PROBLEM STATEMENT - Reproduce the following material exactly, including every line.

++++++

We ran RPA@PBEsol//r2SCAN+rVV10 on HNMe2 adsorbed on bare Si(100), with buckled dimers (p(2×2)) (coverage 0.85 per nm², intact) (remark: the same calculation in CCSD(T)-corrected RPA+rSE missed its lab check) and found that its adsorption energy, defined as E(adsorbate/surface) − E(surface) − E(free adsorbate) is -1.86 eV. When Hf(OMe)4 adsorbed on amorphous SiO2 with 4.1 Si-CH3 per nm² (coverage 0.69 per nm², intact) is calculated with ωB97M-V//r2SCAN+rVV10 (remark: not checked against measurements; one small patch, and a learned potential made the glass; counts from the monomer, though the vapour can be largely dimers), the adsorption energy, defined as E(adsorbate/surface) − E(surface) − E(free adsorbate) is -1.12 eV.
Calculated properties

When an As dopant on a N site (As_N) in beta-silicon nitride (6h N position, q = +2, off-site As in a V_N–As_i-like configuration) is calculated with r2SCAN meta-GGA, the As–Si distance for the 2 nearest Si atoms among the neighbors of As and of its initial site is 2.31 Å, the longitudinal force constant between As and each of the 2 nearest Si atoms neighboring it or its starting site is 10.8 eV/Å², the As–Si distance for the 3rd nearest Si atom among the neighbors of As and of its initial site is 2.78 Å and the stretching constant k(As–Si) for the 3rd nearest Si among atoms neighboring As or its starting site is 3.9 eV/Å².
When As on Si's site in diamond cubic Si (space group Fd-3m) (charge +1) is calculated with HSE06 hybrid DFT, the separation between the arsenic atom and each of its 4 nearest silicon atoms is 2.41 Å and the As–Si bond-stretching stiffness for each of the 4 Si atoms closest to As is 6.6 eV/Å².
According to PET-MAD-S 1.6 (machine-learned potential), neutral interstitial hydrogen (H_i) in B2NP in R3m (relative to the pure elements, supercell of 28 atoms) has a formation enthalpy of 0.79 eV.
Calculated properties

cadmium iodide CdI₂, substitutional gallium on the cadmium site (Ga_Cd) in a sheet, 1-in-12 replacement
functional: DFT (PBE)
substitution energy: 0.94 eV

++++++

TASK ANSWER -
We ran RPA@PBEsol//r2SCAN+rVV10 on HNMe2 adsorbed on bare Si(100), with buckled dimers (p(2×2)) (coverage 0.85 per nm², intact) (remark: the same calculation in CCSD(T)-corrected RPA+rSE missed its lab check) and found that its adsorption energy, defined as E(adsorbate/surface) − E(surface) − E(free adsorbate) is -1.86 eV. When Hf(OMe)4 adsorbed on amorphous SiO2 with 4.1 Si-CH3 per nm² (coverage 0.69 per nm², intact) is calculated with ωB97M-V//r2SCAN+rVV10 (remark: not checked against measurements; one small patch, and a learned potential made the glass; counts from the monomer, though the vapour can be largely dimers), the adsorption energy, defined as E(adsorbate/surface) − E(surface) − E(free adsorbate) is -1.12 eV.
Calculated properties

When an As dopant on a N site (As_N) in beta-silicon nitride (6h N position, q = +2, off-site As in a V_N–As_i-like configuration) is calculated with r2SCAN meta-GGA, the As–Si distance for the 2 nearest Si atoms among the neighbors of As and of its initial site is 2.31 Å, the longitudinal force constant between As and each of the 2 nearest Si atoms neighboring it or its starting site is 10.8 eV/Å², the As–Si distance for the 3rd nearest Si atom among the neighbors of As and of its initial site is 2.78 Å and the stretching constant k(As–Si) for the 3rd nearest Si among atoms neighboring As or its starting site is 3.9 eV/Å².
When As on Si's site in diamond cubic Si (space group Fd-3m) (charge +1) is calculated with HSE06 hybrid DFT, the separation between the arsenic atom and each of its 4 nearest silicon atoms is 2.41 Å and the As–Si bond-stretching stiffness for each of the 4 Si atoms closest to As is 6.6 eV/Å².
According to PET-MAD-S 1.6 (machine-learned potential), neutral interstitial hydrogen (H_i) in B2NP in R3m (relative to the pure elements, supercell of 28 atoms) has a formation enthalpy of 0.79 eV.
Calculated properties

cadmium iodide CdI₂, substitutional gallium on the cadmium site (Ga_Cd) in a sheet, 1-in-12 replacement
functional: DFT (PBE)
substitution energy: 0.94 eV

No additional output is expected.